● **WHAT TO PRODUCE**:
Set out exactly every line of the entries below, starting at the line that holds "Answer: work of separation 0.3 J/m2" and stopping after the line that holds "Answer: work of separation 3.0 J/m2".

● **PROVIDED DATA**:
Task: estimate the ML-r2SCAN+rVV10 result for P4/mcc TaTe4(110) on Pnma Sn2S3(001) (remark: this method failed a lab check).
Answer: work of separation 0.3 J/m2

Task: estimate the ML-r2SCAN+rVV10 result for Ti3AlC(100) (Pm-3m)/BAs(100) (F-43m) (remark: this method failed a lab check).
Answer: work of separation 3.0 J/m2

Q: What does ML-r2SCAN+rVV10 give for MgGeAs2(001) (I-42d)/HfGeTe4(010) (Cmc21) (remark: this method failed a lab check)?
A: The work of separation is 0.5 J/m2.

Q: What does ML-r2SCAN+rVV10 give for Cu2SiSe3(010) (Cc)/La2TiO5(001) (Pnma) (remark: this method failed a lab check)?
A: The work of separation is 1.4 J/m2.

● **EXPECTED OUTPUT**:
Answer: work of separation 0.3 J/m2

Task: estimate the ML-r2SCAN+rVV10 result for Ti3AlC(100) (Pm-3m)/BAs(100) (F-43m) (remark: this method failed a lab check).
Answer: work of separation 3.0 J/m2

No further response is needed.